» **Task goal**
In this exercise, every entry is to be copied exactly.

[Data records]
DFT results

We ran HSE06 on hexagonal NaGeSb (P63mc) (ε_biax = -1% in the (0001) plane) and found that its calculated bandgap energy is 0.6 eV.

When orthorhombic MgYGaO4 (Imma) (lattice fixed to that of MgScGaO4) is calculated with GW (G0W0@HSE06), the calculated bandgap energy is 5.8 eV.

When tetragonal SrGaN (P4/nmm) is calculated with WC, the calculated bandgap energy is 0.0 eV.

When tetragonal Cr3MnSn2 (P4mm) is calculated with PBEsol+SOC, the calculated bandgap energy is 0.0 eV.

When cubic HfNbMo2 (Fm-3m) is calculated with PBEsol+DMFT, the calculated bandgap energy is 0.0 eV.

When roquesite (CuInS2) (at p = 3 GPa) is calculated with HSE06, the calculated bandgap energy is 1.3 eV. As measured, CuInS2 (I-42d) at ambient pressure has a band gap of 1.55 eV (bulk).

When triclinic MoN2F4 (P-1) is calculated with HSE06, the calculated bandgap energy is 2.2 eV.

We ran TASK on tetragonal HfTiSi2S8 (I-4m2) (-0.75% uniaxial strain parallel to [100]) and found that its calculated bandgap energy is 1.3 eV.

When monoclinic Cu2PbSTeSe (P21) is calculated with LDA, the calculated bandgap energy is 0.0 eV.

We ran HSE06 on rhombohedral Hf2Pt3Al (R-3m) and found that its calculated bandgap energy is 0.0 eV.

When tetragonal GeSi2 (I-4m2) (-3% (001) biaxial strain, out-of-plane dimension fixed) is calculated with PBEsol, the calculated bandgap energy is 0.2 eV.

We ran r2SCAN on rhombohedral Pb7SSe5Te (R3m) and found that its calculated bandgap energy is 0.7 eV.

» **Reply**
DFT results

We ran HSE06 on hexagonal NaGeSb (P63mc) (ε_biax = -1% in the (0001) plane) and found that its calculated bandgap energy is 0.6 eV.

When orthorhombic MgYGaO4 (Imma) (lattice fixed to that of MgScGaO4) is calculated with GW (G0W0@HSE06), the calculated bandgap energy is 5.8 eV.

When tetragonal SrGaN (P4/nmm) is calculated with WC, the calculated bandgap energy is 0.0 eV.

When tetragonal Cr3MnSn2 (P4mm) is calculated with PBEsol+SOC, the calculated bandgap energy is 0.0 eV.

When cubic HfNbMo2 (Fm-3m) is calculated with PBEsol+DMFT, the calculated bandgap energy is 0.0 eV.

When roquesite (CuInS2) (at p = 3 GPa) is calculated with HSE06, the calculated bandgap energy is 1.3 eV. As measured, CuInS2 (I-42d) at ambient pressure has a band gap of 1.55 eV (bulk).

When triclinic MoN2F4 (P-1) is calculated with HSE06, the calculated bandgap energy is 2.2 eV.

We ran TASK on tetragonal HfTiSi2S8 (I-4m2) (-0.75% uniaxial strain parallel to [100]) and found that its calculated bandgap energy is 1.3 eV.

When monoclinic Cu2PbSTeSe (P21) is calculated with LDA, the calculated bandgap energy is 0.0 eV.

We ran HSE06 on rhombohedral Hf2Pt3Al (R-3m) and found that its calculated bandgap energy is 0.0 eV.

When tetragonal GeSi2 (I-4m2) (-3% (001) biaxial strain, out-of-plane dimension fixed) is calculated with PBEsol, the calculated bandgap energy is 0.2 eV.

We ran r2SCAN on rhombohedral Pb7SSe5Te (R3m) and found that its calculated bandgap energy is 0.7 eV.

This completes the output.